**What is being asked:** Filter the material below down to the lines with the word "about" and give those lines.

**Records to process:**
# # # # # # #

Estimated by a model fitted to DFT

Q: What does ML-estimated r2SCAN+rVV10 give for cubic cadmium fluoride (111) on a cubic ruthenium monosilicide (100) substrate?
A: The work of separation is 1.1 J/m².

# # # # # # #

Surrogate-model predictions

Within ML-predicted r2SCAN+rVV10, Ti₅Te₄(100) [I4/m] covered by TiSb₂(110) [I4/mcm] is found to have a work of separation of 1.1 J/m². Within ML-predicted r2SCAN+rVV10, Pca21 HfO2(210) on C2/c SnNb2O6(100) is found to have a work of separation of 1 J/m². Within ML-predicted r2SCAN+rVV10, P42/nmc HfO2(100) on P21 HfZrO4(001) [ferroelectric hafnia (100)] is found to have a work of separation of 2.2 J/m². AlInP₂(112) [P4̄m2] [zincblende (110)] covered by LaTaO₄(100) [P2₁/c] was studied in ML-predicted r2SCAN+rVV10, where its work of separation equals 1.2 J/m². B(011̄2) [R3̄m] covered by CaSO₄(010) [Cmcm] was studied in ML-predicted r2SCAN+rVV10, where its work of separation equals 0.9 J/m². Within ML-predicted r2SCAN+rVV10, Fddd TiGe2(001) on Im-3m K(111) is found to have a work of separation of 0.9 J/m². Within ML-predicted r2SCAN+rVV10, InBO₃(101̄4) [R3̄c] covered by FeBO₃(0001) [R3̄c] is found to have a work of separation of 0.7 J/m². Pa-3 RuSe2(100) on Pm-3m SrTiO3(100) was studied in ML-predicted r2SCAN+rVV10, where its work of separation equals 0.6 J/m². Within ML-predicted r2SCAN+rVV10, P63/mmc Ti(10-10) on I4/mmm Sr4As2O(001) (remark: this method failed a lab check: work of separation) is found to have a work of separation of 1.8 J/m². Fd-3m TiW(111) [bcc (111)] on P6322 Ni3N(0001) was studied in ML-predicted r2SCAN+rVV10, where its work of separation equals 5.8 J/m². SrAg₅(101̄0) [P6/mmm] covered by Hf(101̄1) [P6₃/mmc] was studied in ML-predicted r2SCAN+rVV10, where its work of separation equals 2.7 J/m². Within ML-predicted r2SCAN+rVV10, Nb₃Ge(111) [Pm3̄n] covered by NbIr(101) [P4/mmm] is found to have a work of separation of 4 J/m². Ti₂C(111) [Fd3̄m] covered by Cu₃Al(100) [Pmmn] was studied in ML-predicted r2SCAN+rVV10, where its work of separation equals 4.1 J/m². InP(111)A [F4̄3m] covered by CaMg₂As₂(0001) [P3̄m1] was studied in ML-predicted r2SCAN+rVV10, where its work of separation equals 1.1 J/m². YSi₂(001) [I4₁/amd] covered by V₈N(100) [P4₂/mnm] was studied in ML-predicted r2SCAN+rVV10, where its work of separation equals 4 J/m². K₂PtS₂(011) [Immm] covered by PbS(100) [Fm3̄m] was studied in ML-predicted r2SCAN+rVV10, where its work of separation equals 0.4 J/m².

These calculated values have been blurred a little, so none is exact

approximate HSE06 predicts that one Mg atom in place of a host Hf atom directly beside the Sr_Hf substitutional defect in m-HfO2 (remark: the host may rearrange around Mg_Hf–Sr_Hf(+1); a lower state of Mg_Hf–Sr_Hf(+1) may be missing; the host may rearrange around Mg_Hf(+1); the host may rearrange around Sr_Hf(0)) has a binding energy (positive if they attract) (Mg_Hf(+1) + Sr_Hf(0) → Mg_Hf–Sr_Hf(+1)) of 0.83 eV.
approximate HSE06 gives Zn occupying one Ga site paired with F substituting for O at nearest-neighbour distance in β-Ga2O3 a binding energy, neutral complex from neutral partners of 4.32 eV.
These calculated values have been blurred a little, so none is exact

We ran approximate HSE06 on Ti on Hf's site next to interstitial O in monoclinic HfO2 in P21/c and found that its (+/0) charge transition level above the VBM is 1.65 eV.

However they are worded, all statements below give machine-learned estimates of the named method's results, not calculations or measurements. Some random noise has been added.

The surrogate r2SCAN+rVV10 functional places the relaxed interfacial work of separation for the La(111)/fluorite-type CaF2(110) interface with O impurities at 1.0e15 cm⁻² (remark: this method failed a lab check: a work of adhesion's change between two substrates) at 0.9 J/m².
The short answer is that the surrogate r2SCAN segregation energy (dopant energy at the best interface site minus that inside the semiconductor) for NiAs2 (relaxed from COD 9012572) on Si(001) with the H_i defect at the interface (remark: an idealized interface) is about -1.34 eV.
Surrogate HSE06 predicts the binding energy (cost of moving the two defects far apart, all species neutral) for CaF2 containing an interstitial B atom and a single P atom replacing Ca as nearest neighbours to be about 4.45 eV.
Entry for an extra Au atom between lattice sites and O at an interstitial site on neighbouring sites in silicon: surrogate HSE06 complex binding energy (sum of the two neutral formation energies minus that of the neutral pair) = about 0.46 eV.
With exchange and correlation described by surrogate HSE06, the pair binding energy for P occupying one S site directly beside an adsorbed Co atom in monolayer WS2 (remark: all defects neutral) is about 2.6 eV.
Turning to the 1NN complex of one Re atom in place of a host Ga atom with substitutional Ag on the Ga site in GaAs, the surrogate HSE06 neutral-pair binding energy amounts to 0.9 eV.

# # # # # # #

**Output for this exercise:**
The short answer is that the surrogate r2SCAN segregation energy (dopant energy at the best interface site minus that inside the semiconductor) for NiAs2 (relaxed from COD 9012572) on Si(001) with the H_i defect at the interface (remark: an idealized interface) is about -1.34 eV.
Surrogate HSE06 predicts the binding energy (cost of moving the two defects far apart, all species neutral) for CaF2 containing an interstitial B atom and a single P atom replacing Ca as nearest neighbours to be about 4.45 eV.
Entry for an extra Au atom between lattice sites and O at an interstitial site on neighbouring sites in silicon: surrogate HSE06 complex binding energy (sum of the two neutral formation energies minus that of the neutral pair) = about 0.46 eV.
With exchange and correlation described by surrogate HSE06, the pair binding energy for P occupying one S site directly beside an adsorbed Co atom in monolayer WS2 (remark: all defects neutral) is about 2.6 eV.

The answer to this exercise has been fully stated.